◆ PROBLEM STATEMENT ◆
Of the lines listed below, return exactly those that run from the line containing "cubic Al3 Ga4" through the line containing "Within r²SCAN, hexagonal", both included.
(DATA PROVIDED begins)
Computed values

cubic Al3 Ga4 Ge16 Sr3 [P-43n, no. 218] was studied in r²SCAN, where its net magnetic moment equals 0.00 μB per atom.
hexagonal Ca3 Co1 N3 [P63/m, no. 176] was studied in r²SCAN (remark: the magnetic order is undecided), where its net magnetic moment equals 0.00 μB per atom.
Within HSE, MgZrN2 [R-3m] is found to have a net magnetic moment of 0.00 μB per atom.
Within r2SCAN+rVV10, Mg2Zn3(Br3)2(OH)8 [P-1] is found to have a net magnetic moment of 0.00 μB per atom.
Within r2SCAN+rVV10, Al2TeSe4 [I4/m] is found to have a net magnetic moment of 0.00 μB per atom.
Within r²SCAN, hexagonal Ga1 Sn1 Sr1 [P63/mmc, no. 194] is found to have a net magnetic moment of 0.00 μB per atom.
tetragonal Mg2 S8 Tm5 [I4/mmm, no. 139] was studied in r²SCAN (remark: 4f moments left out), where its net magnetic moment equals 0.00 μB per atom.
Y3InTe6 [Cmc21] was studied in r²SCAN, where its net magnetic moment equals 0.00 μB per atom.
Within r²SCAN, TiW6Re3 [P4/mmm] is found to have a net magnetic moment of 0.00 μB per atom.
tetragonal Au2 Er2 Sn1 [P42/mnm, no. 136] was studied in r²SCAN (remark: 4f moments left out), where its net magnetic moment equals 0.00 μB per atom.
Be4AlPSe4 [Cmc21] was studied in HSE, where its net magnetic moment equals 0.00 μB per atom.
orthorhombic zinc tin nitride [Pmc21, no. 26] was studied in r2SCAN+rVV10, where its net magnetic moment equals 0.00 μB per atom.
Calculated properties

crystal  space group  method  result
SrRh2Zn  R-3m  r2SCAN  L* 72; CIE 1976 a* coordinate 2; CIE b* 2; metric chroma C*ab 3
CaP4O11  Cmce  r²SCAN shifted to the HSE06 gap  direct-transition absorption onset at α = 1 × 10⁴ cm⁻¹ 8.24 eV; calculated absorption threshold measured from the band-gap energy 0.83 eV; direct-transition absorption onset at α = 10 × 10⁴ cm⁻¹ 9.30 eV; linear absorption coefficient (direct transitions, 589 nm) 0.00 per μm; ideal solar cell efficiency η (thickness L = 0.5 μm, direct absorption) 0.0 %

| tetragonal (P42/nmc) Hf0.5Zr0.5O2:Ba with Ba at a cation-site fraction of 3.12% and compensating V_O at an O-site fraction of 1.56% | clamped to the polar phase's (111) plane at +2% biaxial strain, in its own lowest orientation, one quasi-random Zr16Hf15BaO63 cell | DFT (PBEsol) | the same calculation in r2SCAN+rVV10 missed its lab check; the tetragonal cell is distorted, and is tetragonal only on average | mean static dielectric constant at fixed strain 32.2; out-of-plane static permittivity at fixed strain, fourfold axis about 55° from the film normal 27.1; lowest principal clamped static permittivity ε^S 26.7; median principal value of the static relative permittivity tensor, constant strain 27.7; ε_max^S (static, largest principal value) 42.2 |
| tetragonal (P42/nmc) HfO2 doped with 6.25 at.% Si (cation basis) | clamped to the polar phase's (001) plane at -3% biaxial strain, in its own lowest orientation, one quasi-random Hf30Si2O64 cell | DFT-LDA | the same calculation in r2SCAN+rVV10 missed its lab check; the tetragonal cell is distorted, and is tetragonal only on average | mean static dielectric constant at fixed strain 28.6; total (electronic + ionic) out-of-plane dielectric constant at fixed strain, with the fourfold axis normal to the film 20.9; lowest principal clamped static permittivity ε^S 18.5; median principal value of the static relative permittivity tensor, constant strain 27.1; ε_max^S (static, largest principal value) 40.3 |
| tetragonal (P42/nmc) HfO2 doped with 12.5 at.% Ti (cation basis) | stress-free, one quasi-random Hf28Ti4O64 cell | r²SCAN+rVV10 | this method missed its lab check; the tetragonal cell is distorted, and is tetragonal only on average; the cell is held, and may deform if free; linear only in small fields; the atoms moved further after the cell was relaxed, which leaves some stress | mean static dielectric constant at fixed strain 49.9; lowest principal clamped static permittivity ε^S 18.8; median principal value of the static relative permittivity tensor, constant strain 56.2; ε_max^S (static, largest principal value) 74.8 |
(DATA PROVIDED ends)
◆ ANSWER BOX ◆
cubic Al3 Ga4 Ge16 Sr3 [P-43n, no. 218] was studied in r²SCAN, where its net magnetic moment equals 0.00 μB per atom.
hexagonal Ca3 Co1 N3 [P63/m, no. 176] was studied in r²SCAN (remark: the magnetic order is undecided), where its net magnetic moment equals 0.00 μB per atom.
Within HSE, MgZrN2 [R-3m] is found to have a net magnetic moment of 0.00 μB per atom.
Within r2SCAN+rVV10, Mg2Zn3(Br3)2(OH)8 [P-1] is found to have a net magnetic moment of 0.00 μB per atom.
Within r2SCAN+rVV10, Al2TeSe4 [I4/m] is found to have a net magnetic moment of 0.00 μB per atom.
Within r²SCAN, hexagonal Ga1 Sn1 Sr1 [P63/mmc, no. 194] is found to have a net magnetic moment of 0.00 μB per atom.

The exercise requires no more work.